**Task requirements**
Where the word "r²SCAN" appears in a line below, copy the whole line.

*** Data section

| Crystal | Symmetry | Theory | E_vac − EF [eV] |
|---|---|---|---|
| L12 InLa₃(110) | Pm-3m, no. 221 | r²SCAN | 2.78 |
| Ge₃LaRu(100) | I4mm, no. 107 | r²SCAN | 4.02 |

******

**Response for this exercise**
| L12 InLa₃(110) | Pm-3m, no. 221 | r²SCAN | 2.78 |
| Ge₃LaRu(100) | I4mm, no. 107 | r²SCAN | 4.02 |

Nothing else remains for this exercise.